_To do_
Repeat the data below exactly. Include each line.

_Dataset section_
================================

Values estimated by a neural network for known or invented materials (not simulated directly):

We ran ML-r²SCAN on CuGaSc₂Si₂Te₉ (I4̄) and found that its largest electromechanical coupling k_t² is 0.20 %.
We ran ML-r²SCAN+rVV10 and r²SCAN on MgSrBaAs₂ (Cmc2₁) and found that its largest electromechanical coupling k_t² is 5.88 %.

================================

_Exercise solution_
Values estimated by a neural network for known or invented materials (not simulated directly):

We ran ML-r²SCAN on CuGaSc₂Si₂Te₉ (I4̄) and found that its largest electromechanical coupling k_t² is 0.20 %.
We ran ML-r²SCAN+rVV10 and r²SCAN on MgSrBaAs₂ (Cmc2₁) and found that its largest electromechanical coupling k_t² is 5.88 %.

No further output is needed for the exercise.